§ **TASK DESCRIPTION**:
Please copy every line of the data in which the string "volume" appears.

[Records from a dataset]
HSE12 predicts that UTcC2 in Pnma, #62 ([001]–[100] shear strain: +4.5%) has a computed energy gap of 0.00 eV.
M06-SX predicts that LiScTe2 in Pnnm, #58 (remark: doubtful: it includes the strain energy of another functional's geometry) has a relative energy vs. P-3m1 ordering of 50.03 meV/atom.
DFT (r2SCAN) gives Na3InCl6 in R3 an atomic volume of 24.9 Å³/atom.
r2SCANh gives RaBi2O6 in P-31m a computed energy gap of 2.57 eV.
DFT-PBEsol predicts that CrFeB4 in P6/mmm, #191 has a magnetic moment of 0.31 μ_B/atom.
DFT-PBEsol gives CoRh3Sb4S4 in R3, #146 (in the unit cell of CoRh3As4S4) a computed energy gap of 0.73 eV.
r2SCAN+SOC gives Hf5Cd4Al in P4/mmm, #123 ((001)-plane biaxial strain: +0.5%) a N(E) within ~0.2 eV of EF of 0.841 states/eV per atom.
MS-PBEl predicts that Ca2ScSbO6 in Fm-3m, #225 has an E_f of -2.58 eV/atom.
v2-sregTM gives Mo2NiCo in P4/mmm, #123 (in the unit cell of Mo2RhCo) a N(E) within ~0.2 eV of EF of 0.774 states/eV per atom, a near-EF spin polarization of 27.82 % and a largest local magnetic moment (spin contribution) of 1.025 Bohr magnetons.
DFT-PBEsol gives Ba2ZrGeO6 in I4/mmm, #139 an atomic volume of 13.1 Å³/atom.
hybrid DFT (HSE06) gives MgSnZn2O4 in Pmm2, #25 a computed energy gap of 2.06 eV.
OFR2 predicts that SrPb2Se3 in Immm has a directionally averaged hole effective mass (harmonic mean) of 0.257 m0.
DFT-PBEsol predicts that Na2SrSe2 in P-3m1 (+2% biaxial strain in the (11-20) plane, other dimensions held) has an effective mass of electrons of 0.21 m0.
RPA@r2SCAN predicts that HfCd in P4/nmm (remark: doubtful: it includes the strain energy of another functional's geometry) has an E_f of -0.08 eV/atom.
DFT-PBEsol predicts that RbScS2 in P6_3/mmc, #194 (in the unit cell of CsScS2) has a directionally averaged hole effective mass (harmonic mean) of 0.558 m0.
BEEF-vdW predicts that ScTiRuIn in P4mm, #99 has a minimum optical phonon frequency ω_min at the Γ point (imaginary modes negative) of 101.7 1/cm.
DFT (r2SCAN) gives FeZn2Al6 in P-62m, #189 ((0001)-plane biaxial strain: -0.5%) a N(E) within ~0.2 eV of EF of 0.369 states/eV per atom, an energy relative to the unstrained structure of 0.571 meV/atom and an avg. in-plane stress (+ = tension) of -1.199 GPa.
DFT-PBEsol predicts that Ta2Rh2In in I4/mmm, #139 has an E_f of -0.41 eV/atom.
hybrid DFT (HSE06) gives Fe2As2O7 in P2_1/c, #14 a magnetic moment of 0.73 μ_B/atom.
DFT-PBEsol gives CoNiAl3 in Imm2, #44 ((100)-plane biaxial strain: -0.5%) a N(E) within ~0.2 eV of EF of 0.596 states/eV per atom, an energy relative to the unstrained structure of 0.573 meV/atom and an avg. in-plane stress (+ = tension) of -1.336 GPa.
DFT (LDA) gives BrI in P63/mmc (remark: doubtful: it includes the strain energy of another functional's geometry) an E_f of -0.10 eV/atom. In experiments on BrI (Cmc21), the formation enthalpy is -10.5 kJ/mol (298 K).
DFT-PBEsol predicts that IrCoCu2Al6 in P3m1 has a N(E) within ~0.2 eV of EF of 0.245 states/eV per atom.
DFT (r2SCAN) gives Mn2NiMoO6 in R3, #146 (at 4 gigapascals) (remark: doubtful: the average over energy may be far from the value at the Fermi level itself, and can even change the other way) a near-EF spin polarization of -94.77 %.
hybrid DFT (HSE06) predicts that Nb2Ni in Fmmm, #69 (atomic ordering with Fmmm symmetry) has a computed energy gap of 0.00 eV.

First-principles data

crystal & symmetry & method & remark & result \\
\hline
CsU2Se6 & Immm & r2SCAN+rVV10 & - & density 6.76 g/cm³; energy above competing phases -3 meV/atom; cohesive energy 4.58 eV/atom; states at Fermi level 0.15 per eV per atom \\
monoclinic Ba$_{2}$Cr(BO$_{3}$)$_{2}$ & C2/m & r2SCAN+U+rVV10 & - & magnetic moment 0.0 μB/atom \\
LiPrSn & P63mc & r²SCAN & 4f moments left out & magnetic moment 0.0 μB/atom \\
rhombohedral Na$_{4}$Si$_{2}$As$_{2}$O$_{3}$ & R32 & r²SCAN & - & magnetic moment 0.0 μB/atom \\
DFT results

Task: estimate the PBEsol result for Sb_{S} (site 2 of 2) in scandium(III) sulfide (Fddd) (1 in every 24 substituted) (remark: doubtful).
Answer: net spin magnetization integrated over the cell 0.333 Bohr magnetons and largest on-site spin moment 0.111 Bohr magnetons

Task: estimate the r2SCAN+rVV10 result for Ge_{C} in Au3C6KN6Ni (P312) (1 in every 12 substituted).
Answer: net spin magnetization integrated over the cell 4 Bohr magnetons and largest on-site spin moment 1.715 Bohr magnetons

Task: estimate the PBEsol result for Te substituting for Br in a sheet of CuC2NH2Br (25% Te) (remark: doubtful).
Answer: net spin magnetization integrated over the cell 0.333 Bohr magnetons and largest on-site spin moment 0.079 Bohr magnetons

Q: What does revTPSS give for Pb substituting for Al (6-fold site) in theta-Al2O3 (C2/m) (1 in 12)?
A: The net spin magnetization integrated over the cell is 0.993 Bohr magnetons and the largest on-site spin moment is 0.298 Bohr magnetons.

Q: What does r2SCAN+rVV10 give for As substituting for Zn in ZnO2 (Pa-3) (1 in 16)?
A: The net spin magnetization integrated over the cell is 1 Bohr magnetons and the largest on-site spin moment is 0.059 Bohr magnetons.

Q: What does r2SCAN+D3(BJ)-ATM give for F_{O} (4-fold site) in lithium superoxide (P21/c) (1 in every 32 substituted) (remark: doubtful: the cell isn't fully relaxed)?
A: The net spin magnetization integrated over the cell is 1 Bohr magnetons and the largest on-site spin moment is 0.406 Bohr magnetons.

Task: estimate the r2SCAN+rVV10 result for Cd_{Ga} (site 2 of 2) in GaHS (P1) (1 in every 8 substituted) (remark: doubtful: the cell isn't fully relaxed).
Answer: net spin magnetization integrated over the cell 1 Bohr magnetons and largest on-site spin moment 0.105 Bohr magnetons

Q: What does HSE06 give for As_{Te} (site 2 of 3) in Cd4HgSe2Te3 (Cm) (1 in every 9 substituted) (remark: doubtful)?
A: The net spin magnetization integrated over the cell is 0.000 Bohr magnetons and the largest on-site spin moment is 0.000 Bohr magnetons.

Task: estimate the LDA result for neutral Li_{i} in CsGeIO6 (P312) (supercell of 27 atoms).
Answer: net spin magnetization integrated over the cell 0.926 Bohr magnetons and largest on-site spin moment 0.130 Bohr magnetons

Task: estimate the r2SCAN result for Re substituting for Ca in Ca2Ta2O7 (Fd-3m) (1 in 8).
Answer: net spin magnetization integrated over the cell 5 Bohr magnetons and largest on-site spin moment 2.699 Bohr magnetons

Q: What does r2SCAN give for Au substituting for Ge in rutile GeO2 (P42/mnm) (1 in 16)?
A: The net spin magnetization integrated over the cell is 1 Bohr magnetons and the largest on-site spin moment is 0.445 Bohr magnetons.

Task: estimate the r2SCAN result for a neutral Mg vacancy (site 1 of 4) in Mg4Sn3Ge3O16 (P3m1) (26-atom cell).
Answer: net spin magnetization integrated over the cell 2 Bohr magnetons and largest on-site spin moment 0.505 Bohr magnetons

Task: estimate the PBEsol+U result for vanadium on the Si site in pyrite-type N2Si (1 in every 16 substituted).
Answer: net spin magnetization integrated over the cell 0.999 Bohr magnetons and largest on-site spin moment 1.238 Bohr magnetons

Task: estimate the PBEsol result for a neutral Ti interstitial in CuTi2O5 (C2/c) (32-atom cell).
Answer: net spin magnetization integrated over the cell 0.000 Bohr magnetons and largest on-site spin moment 0.000 Bohr magnetons

Task: estimate the PBEsol result for neutral V_{O} (site 4 of 4) in LaNaNiO6W (P21/m) (supercell of 40 atoms) (remark: doubtful).
Answer: net spin magnetization integrated over the cell 6 Bohr magnetons

Q: What does MS0 give for Ge substituting for B in GaAlBN3 (P21) (1 in 6)?
A: The net spin magnetization integrated over the cell is 1 Bohr magnetons and the largest on-site spin moment is 0.145 Bohr magnetons.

§ **RESPONSE FOR THIS EXERCISE**:
DFT (r2SCAN) gives Na3InCl6 in R3 an atomic volume of 24.9 Å³/atom.
DFT-PBEsol gives Ba2ZrGeO6 in I4/mmm, #139 an atomic volume of 13.1 Å³/atom.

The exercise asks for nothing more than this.